_ACTIVITY_.
Range to reproduce from the entries below: the line with "VRh2.25Ir0.75 13.56 460 422 232 260", the line with "Ba2CaCrS6: 1.22 24.4 1.0 48.3 260", and every line in between. Give them exactly and give nothing else.

_DATA SUPPLIED_.
=-=-=-=-=
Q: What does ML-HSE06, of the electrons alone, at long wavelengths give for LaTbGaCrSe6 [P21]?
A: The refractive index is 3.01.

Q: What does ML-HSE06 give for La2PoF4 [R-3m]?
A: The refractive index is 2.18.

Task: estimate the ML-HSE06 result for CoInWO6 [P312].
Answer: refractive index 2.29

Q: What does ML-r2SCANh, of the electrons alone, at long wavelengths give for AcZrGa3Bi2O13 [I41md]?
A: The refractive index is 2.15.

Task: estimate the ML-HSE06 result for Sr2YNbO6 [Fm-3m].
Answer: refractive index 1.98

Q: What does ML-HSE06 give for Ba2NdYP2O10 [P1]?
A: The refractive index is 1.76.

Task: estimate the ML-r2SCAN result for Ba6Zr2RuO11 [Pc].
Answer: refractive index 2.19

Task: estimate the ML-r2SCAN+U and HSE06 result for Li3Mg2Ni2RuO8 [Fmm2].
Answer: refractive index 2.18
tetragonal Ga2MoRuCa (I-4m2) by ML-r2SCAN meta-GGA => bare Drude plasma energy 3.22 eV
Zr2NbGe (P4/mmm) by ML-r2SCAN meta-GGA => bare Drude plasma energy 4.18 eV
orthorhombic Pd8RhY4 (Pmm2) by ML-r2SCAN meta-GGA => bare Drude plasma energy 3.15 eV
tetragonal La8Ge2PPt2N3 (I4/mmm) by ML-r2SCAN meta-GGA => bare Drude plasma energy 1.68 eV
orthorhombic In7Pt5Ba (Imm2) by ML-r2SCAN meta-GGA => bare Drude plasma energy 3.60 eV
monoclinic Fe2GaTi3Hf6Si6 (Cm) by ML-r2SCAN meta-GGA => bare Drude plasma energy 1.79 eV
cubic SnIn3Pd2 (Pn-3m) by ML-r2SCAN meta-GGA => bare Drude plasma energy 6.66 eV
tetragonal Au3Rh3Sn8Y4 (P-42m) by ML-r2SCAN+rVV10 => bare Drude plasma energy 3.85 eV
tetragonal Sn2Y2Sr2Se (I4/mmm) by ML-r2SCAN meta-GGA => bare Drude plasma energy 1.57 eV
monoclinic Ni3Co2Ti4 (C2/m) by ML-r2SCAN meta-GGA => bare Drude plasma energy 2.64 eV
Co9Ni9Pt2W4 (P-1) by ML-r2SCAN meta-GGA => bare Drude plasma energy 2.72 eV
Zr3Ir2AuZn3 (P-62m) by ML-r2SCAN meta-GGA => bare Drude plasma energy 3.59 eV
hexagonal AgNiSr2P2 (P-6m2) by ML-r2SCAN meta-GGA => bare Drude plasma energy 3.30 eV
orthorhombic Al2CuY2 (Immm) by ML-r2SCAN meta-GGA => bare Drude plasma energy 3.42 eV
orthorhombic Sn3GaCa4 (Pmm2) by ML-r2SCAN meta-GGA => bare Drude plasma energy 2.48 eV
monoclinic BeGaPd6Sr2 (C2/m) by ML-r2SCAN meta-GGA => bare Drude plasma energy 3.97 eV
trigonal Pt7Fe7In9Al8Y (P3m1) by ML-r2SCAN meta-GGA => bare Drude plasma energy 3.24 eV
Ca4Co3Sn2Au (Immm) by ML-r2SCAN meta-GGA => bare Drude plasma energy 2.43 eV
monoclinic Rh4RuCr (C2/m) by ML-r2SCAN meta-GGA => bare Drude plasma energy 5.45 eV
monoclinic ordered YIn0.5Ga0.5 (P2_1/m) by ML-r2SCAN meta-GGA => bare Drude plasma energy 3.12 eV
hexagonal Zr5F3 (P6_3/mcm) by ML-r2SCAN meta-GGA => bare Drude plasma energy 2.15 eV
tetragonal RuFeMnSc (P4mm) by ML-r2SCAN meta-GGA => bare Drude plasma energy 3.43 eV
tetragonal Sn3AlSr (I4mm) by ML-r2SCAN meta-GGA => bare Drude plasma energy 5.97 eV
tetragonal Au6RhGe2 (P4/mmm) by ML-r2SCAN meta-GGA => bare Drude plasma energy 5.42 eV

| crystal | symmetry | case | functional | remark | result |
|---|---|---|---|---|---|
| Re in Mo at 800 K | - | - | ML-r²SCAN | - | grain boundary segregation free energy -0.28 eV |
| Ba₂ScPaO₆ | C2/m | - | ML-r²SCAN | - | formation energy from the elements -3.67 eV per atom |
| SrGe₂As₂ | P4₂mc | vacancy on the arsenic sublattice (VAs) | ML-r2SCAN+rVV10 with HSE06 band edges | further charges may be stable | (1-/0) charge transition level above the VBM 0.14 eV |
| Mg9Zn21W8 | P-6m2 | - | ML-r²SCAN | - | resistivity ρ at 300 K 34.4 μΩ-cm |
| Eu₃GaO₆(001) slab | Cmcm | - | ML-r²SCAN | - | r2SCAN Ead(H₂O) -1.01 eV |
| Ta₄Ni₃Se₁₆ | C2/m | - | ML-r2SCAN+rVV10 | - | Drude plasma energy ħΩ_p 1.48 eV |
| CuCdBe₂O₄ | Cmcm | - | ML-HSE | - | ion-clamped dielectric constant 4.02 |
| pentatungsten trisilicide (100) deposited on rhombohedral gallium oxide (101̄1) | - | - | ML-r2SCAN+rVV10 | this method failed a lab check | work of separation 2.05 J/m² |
=-=-=-=-=
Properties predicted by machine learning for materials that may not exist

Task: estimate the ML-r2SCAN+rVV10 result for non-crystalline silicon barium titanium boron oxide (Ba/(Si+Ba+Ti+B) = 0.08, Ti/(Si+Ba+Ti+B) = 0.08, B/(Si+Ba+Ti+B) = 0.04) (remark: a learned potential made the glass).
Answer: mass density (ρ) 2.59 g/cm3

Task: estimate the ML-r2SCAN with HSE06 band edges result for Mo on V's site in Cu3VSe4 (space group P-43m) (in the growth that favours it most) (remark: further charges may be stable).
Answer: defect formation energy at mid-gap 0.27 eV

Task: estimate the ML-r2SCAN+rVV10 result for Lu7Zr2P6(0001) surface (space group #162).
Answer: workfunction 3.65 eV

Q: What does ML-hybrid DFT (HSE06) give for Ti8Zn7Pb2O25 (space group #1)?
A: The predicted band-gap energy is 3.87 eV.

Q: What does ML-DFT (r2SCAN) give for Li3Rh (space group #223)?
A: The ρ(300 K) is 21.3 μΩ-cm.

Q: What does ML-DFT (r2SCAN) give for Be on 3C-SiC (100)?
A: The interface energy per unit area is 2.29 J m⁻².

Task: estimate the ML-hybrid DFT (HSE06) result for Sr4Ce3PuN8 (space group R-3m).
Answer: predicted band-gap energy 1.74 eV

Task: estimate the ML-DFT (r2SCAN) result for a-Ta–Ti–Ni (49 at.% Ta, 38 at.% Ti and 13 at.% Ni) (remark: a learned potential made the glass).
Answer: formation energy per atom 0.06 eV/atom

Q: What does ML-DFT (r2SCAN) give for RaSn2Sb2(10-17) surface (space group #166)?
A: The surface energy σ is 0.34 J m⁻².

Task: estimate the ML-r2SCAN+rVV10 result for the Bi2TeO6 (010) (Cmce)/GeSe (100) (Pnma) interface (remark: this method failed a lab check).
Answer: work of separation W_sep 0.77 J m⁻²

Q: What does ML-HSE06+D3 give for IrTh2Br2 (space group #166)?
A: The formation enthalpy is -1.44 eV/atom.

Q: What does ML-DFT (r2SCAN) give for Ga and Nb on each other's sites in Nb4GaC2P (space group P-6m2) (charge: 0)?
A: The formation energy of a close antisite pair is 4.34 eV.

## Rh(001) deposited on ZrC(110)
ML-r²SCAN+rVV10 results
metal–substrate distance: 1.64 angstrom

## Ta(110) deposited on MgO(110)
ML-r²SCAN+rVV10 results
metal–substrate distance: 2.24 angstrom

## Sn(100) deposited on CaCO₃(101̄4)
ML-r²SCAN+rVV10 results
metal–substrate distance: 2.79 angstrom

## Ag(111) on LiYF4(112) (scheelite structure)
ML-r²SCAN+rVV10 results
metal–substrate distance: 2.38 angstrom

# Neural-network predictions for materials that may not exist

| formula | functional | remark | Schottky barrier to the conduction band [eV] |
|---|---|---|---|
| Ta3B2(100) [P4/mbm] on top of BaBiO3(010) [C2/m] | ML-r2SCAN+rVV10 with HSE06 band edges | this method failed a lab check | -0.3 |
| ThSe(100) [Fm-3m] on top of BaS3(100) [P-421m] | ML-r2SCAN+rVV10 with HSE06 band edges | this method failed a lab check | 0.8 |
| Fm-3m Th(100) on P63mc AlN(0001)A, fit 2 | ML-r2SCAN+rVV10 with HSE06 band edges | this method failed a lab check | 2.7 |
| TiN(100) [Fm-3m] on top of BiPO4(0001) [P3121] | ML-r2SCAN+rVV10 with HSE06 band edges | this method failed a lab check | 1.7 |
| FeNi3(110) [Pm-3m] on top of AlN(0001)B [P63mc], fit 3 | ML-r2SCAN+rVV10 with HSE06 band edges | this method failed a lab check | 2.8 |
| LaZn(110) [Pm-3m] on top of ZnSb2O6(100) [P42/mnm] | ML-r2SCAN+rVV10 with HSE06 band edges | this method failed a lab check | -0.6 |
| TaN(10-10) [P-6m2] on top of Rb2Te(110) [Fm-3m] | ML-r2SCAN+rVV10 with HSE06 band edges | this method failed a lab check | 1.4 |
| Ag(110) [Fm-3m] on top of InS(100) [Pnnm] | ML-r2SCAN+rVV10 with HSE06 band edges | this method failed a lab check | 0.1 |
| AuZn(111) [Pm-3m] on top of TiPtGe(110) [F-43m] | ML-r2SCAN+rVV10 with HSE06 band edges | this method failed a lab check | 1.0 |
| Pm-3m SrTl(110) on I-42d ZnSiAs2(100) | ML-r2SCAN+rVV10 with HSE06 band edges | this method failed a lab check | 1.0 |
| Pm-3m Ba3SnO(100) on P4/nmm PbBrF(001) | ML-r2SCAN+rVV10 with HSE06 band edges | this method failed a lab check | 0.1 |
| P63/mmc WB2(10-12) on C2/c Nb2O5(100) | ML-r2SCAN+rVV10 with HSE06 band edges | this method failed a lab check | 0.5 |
=-=-=-=-=
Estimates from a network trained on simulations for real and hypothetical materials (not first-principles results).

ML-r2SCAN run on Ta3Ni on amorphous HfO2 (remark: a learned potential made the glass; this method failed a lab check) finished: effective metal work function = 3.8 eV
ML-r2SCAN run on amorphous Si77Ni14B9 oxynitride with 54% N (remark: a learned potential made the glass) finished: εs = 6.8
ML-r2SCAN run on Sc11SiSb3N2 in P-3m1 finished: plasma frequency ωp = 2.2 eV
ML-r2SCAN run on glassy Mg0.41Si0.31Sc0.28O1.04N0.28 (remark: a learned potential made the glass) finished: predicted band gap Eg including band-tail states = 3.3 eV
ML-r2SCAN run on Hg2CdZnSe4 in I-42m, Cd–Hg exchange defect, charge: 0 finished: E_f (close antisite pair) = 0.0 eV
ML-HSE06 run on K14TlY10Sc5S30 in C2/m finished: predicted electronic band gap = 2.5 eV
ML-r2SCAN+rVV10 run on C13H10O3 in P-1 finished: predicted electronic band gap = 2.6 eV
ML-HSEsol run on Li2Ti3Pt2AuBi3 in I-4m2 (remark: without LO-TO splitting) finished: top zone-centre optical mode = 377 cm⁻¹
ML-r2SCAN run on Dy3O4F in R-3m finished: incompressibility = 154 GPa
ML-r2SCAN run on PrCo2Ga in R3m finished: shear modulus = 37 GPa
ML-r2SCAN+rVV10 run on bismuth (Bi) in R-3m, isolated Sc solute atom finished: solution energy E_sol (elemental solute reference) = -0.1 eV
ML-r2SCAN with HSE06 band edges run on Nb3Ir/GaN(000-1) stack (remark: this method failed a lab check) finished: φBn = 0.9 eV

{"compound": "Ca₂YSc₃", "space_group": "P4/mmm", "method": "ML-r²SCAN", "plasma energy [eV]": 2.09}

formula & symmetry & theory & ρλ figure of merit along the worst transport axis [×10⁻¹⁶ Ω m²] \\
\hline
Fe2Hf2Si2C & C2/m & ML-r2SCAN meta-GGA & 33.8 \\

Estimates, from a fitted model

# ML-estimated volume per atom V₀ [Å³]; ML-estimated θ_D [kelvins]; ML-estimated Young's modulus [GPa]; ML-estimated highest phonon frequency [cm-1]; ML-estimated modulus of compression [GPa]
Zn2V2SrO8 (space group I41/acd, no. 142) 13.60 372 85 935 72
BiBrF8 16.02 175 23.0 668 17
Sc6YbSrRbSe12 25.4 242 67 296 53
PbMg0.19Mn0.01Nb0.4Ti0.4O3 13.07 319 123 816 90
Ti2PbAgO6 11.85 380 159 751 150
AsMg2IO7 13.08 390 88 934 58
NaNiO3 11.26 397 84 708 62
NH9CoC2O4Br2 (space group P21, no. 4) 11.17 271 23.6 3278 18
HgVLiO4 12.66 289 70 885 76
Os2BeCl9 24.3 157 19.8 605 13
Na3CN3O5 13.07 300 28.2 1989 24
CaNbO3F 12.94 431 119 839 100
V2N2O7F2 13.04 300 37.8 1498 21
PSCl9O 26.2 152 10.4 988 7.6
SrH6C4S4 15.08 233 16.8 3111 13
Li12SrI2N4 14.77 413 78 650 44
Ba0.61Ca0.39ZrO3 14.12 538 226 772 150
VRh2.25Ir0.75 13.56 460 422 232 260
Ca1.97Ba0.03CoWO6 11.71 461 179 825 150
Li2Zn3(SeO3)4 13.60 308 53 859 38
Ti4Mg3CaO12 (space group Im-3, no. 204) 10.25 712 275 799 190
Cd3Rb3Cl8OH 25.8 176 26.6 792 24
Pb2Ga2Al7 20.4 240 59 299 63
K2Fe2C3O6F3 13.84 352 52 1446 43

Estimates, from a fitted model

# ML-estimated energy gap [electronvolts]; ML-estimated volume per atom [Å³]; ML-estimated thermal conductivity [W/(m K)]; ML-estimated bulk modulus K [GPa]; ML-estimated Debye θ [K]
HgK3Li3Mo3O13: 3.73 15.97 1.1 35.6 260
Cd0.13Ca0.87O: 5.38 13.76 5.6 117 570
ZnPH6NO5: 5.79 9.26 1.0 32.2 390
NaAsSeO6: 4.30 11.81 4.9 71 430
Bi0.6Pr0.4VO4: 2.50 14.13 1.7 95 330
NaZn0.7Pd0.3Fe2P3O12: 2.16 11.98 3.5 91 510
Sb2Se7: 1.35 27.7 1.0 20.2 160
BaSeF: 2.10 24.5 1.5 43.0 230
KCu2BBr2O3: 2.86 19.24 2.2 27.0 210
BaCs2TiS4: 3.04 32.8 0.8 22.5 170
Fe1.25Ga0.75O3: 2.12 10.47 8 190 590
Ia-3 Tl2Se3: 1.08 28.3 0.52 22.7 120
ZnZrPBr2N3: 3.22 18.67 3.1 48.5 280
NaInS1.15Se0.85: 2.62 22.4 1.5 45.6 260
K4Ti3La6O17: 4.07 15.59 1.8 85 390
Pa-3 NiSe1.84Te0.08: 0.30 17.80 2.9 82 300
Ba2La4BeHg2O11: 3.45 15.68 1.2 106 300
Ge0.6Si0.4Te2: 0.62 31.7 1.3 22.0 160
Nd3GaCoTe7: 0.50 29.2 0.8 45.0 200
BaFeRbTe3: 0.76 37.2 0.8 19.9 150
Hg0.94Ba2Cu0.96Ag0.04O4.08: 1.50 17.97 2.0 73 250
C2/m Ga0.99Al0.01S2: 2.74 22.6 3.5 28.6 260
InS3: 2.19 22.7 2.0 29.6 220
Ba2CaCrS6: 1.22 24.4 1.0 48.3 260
=-=-=-=-=
_COMPLETED TASK_.
VRh2.25Ir0.75 13.56 460 422 232 260
Ca1.97Ba0.03CoWO6 11.71 461 179 825 150
Li2Zn3(SeO3)4 13.60 308 53 859 38
Ti4Mg3CaO12 (space group Im-3, no. 204) 10.25 712 275 799 190
Cd3Rb3Cl8OH 25.8 176 26.6 792 24
Pb2Ga2Al7 20.4 240 59 299 63
K2Fe2C3O6F3 13.84 352 52 1446 43

Estimates, from a fitted model

# ML-estimated energy gap [electronvolts]; ML-estimated volume per atom [Å³]; ML-estimated thermal conductivity [W/(m K)]; ML-estimated bulk modulus K [GPa]; ML-estimated Debye θ [K]
HgK3Li3Mo3O13: 3.73 15.97 1.1 35.6 260
Cd0.13Ca0.87O: 5.38 13.76 5.6 117 570
ZnPH6NO5: 5.79 9.26 1.0 32.2 390
NaAsSeO6: 4.30 11.81 4.9 71 430
Bi0.6Pr0.4VO4: 2.50 14.13 1.7 95 330
NaZn0.7Pd0.3Fe2P3O12: 2.16 11.98 3.5 91 510
Sb2Se7: 1.35 27.7 1.0 20.2 160
BaSeF: 2.10 24.5 1.5 43.0 230
KCu2BBr2O3: 2.86 19.24 2.2 27.0 210
BaCs2TiS4: 3.04 32.8 0.8 22.5 170
Fe1.25Ga0.75O3: 2.12 10.47 8 190 590
Ia-3 Tl2Se3: 1.08 28.3 0.52 22.7 120
ZnZrPBr2N3: 3.22 18.67 3.1 48.5 280
NaInS1.15Se0.85: 2.62 22.4 1.5 45.6 260
K4Ti3La6O17: 4.07 15.59 1.8 85 390
Pa-3 NiSe1.84Te0.08: 0.30 17.80 2.9 82 300
Ba2La4BeHg2O11: 3.45 15.68 1.2 106 300
Ge0.6Si0.4Te2: 0.62 31.7 1.3 22.0 160
Nd3GaCoTe7: 0.50 29.2 0.8 45.0 200
BaFeRbTe3: 0.76 37.2 0.8 19.9 150
Hg0.94Ba2Cu0.96Ag0.04O4.08: 1.50 17.97 2.0 73 250
C2/m Ga0.99Al0.01S2: 2.74 22.6 3.5 28.6 260
InS3: 2.19 22.7 2.0 29.6 220
Ba2CaCrS6: 1.22 24.4 1.0 48.3 260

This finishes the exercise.